ABOUT THIS EXERCISE
Give back the entire listing exactly as it was provided.

╔══

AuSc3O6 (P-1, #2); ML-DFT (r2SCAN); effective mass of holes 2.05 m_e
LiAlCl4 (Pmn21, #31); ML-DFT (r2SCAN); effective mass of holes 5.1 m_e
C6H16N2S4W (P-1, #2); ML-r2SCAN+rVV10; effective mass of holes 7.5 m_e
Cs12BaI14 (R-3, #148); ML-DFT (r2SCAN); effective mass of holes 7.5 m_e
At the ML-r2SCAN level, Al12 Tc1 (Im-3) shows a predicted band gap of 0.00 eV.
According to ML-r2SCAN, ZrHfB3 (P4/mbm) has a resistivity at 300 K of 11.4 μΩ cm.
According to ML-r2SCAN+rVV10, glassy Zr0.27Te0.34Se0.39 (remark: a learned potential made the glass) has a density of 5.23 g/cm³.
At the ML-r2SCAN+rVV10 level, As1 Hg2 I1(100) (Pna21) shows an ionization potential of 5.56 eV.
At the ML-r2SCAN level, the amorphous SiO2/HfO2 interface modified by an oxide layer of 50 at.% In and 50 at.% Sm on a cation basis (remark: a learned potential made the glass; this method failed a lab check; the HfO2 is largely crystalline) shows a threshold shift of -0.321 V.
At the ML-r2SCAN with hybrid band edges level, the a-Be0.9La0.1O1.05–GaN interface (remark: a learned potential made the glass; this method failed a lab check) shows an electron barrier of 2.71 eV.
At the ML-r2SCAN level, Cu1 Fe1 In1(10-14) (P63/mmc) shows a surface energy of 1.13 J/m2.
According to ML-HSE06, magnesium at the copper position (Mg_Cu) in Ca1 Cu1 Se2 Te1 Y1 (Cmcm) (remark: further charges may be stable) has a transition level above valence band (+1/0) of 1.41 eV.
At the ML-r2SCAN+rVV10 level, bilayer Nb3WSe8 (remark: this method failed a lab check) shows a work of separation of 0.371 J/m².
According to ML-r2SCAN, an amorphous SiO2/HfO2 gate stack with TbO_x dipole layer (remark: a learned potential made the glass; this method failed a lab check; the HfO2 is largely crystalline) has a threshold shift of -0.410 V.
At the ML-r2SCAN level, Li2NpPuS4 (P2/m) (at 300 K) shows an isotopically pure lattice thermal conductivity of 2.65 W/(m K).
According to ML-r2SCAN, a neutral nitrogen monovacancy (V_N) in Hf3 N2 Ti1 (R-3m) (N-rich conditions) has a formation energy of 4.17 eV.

╚══

OUTPUT FOR THIS EXERCISE
AuSc3O6 (P-1, #2); ML-DFT (r2SCAN); effective mass of holes 2.05 m_e
LiAlCl4 (Pmn21, #31); ML-DFT (r2SCAN); effective mass of holes 5.1 m_e
C6H16N2S4W (P-1, #2); ML-r2SCAN+rVV10; effective mass of holes 7.5 m_e
Cs12BaI14 (R-3, #148); ML-DFT (r2SCAN); effective mass of holes 7.5 m_e
At the ML-r2SCAN level, Al12 Tc1 (Im-3) shows a predicted band gap of 0.00 eV.
According to ML-r2SCAN, ZrHfB3 (P4/mbm) has a resistivity at 300 K of 11.4 μΩ cm.
According to ML-r2SCAN+rVV10, glassy Zr0.27Te0.34Se0.39 (remark: a learned potential made the glass) has a density of 5.23 g/cm³.
At the ML-r2SCAN+rVV10 level, As1 Hg2 I1(100) (Pna21) shows an ionization potential of 5.56 eV.
At the ML-r2SCAN level, the amorphous SiO2/HfO2 interface modified by an oxide layer of 50 at.% In and 50 at.% Sm on a cation basis (remark: a learned potential made the glass; this method failed a lab check; the HfO2 is largely crystalline) shows a threshold shift of -0.321 V.
At the ML-r2SCAN with hybrid band edges level, the a-Be0.9La0.1O1.05–GaN interface (remark: a learned potential made the glass; this method failed a lab check) shows an electron barrier of 2.71 eV.
At the ML-r2SCAN level, Cu1 Fe1 In1(10-14) (P63/mmc) shows a surface energy of 1.13 J/m2.
According to ML-HSE06, magnesium at the copper position (Mg_Cu) in Ca1 Cu1 Se2 Te1 Y1 (Cmcm) (remark: further charges may be stable) has a transition level above valence band (+1/0) of 1.41 eV.
At the ML-r2SCAN+rVV10 level, bilayer Nb3WSe8 (remark: this method failed a lab check) shows a work of separation of 0.371 J/m².
According to ML-r2SCAN, an amorphous SiO2/HfO2 gate stack with TbO_x dipole layer (remark: a learned potential made the glass; this method failed a lab check; the HfO2 is largely crystalline) has a threshold shift of -0.410 V.
At the ML-r2SCAN level, Li2NpPuS4 (P2/m) (at 300 K) shows an isotopically pure lattice thermal conductivity of 2.65 W/(m K).
According to ML-r2SCAN, a neutral nitrogen monovacancy (V_N) in Hf3 N2 Ti1 (R-3m) (N-rich conditions) has a formation energy of 4.17 eV.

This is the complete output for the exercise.